PROBLEM DETAILS = Look through the material beneath and copy each line with the word "shear".

SUPPLIED MATERIAL =
>>>
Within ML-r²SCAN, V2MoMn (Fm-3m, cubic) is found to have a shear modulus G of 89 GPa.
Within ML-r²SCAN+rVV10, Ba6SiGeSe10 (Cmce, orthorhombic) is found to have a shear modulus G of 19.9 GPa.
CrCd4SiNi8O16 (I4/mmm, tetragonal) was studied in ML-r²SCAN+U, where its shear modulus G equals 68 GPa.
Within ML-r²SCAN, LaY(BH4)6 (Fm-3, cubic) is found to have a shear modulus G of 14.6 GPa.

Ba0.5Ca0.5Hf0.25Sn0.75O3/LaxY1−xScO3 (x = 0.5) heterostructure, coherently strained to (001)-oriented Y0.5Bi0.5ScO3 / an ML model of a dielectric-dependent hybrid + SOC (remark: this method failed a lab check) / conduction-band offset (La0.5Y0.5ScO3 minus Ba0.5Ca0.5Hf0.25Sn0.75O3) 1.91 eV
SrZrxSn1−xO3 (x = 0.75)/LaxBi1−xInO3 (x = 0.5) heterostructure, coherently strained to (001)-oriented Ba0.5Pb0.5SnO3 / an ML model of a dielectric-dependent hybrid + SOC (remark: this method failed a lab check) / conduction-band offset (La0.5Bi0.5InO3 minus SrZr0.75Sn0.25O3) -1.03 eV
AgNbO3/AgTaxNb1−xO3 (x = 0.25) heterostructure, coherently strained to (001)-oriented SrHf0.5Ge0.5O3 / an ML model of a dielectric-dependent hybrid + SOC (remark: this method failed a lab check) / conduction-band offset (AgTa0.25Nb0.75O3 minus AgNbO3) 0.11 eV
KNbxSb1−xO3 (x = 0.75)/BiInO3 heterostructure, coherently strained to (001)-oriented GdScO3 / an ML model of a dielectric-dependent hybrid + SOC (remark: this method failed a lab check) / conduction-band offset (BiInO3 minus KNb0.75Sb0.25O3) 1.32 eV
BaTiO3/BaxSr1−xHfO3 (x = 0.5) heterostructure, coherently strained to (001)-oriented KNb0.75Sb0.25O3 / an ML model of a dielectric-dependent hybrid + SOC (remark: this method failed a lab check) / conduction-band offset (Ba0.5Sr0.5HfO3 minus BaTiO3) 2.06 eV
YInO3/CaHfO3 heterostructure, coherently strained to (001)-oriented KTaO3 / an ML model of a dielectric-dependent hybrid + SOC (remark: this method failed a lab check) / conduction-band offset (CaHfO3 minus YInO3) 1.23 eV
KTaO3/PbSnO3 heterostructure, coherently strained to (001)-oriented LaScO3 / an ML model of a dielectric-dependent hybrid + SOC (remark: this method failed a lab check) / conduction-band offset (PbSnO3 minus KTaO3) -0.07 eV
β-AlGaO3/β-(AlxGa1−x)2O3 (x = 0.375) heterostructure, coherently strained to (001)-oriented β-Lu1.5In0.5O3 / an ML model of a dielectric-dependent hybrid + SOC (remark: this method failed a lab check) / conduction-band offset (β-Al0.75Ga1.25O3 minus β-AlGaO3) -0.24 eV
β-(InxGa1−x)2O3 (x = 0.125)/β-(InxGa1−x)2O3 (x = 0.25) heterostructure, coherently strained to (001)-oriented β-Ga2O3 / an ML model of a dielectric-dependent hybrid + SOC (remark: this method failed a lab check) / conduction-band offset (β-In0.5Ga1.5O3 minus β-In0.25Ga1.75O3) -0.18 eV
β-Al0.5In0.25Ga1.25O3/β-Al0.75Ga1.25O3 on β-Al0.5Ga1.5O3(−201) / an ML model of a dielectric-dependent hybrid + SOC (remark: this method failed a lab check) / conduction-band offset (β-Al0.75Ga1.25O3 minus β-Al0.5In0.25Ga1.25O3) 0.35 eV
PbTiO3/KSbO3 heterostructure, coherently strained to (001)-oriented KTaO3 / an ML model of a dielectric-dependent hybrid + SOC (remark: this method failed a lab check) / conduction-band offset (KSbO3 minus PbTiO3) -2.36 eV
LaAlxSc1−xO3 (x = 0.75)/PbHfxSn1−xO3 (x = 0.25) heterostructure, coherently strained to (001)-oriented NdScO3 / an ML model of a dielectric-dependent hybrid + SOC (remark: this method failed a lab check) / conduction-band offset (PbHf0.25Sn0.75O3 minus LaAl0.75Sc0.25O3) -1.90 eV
<<<
RESULT BELOW =
Within ML-r²SCAN, V2MoMn (Fm-3m, cubic) is found to have a shear modulus G of 89 GPa.
Within ML-r²SCAN+rVV10, Ba6SiGeSe10 (Cmce, orthorhombic) is found to have a shear modulus G of 19.9 GPa.
CrCd4SiNi8O16 (I4/mmm, tetragonal) was studied in ML-r²SCAN+U, where its shear modulus G equals 68 GPa.
Within ML-r²SCAN, LaY(BH4)6 (Fm-3, cubic) is found to have a shear modulus G of 14.6 GPa.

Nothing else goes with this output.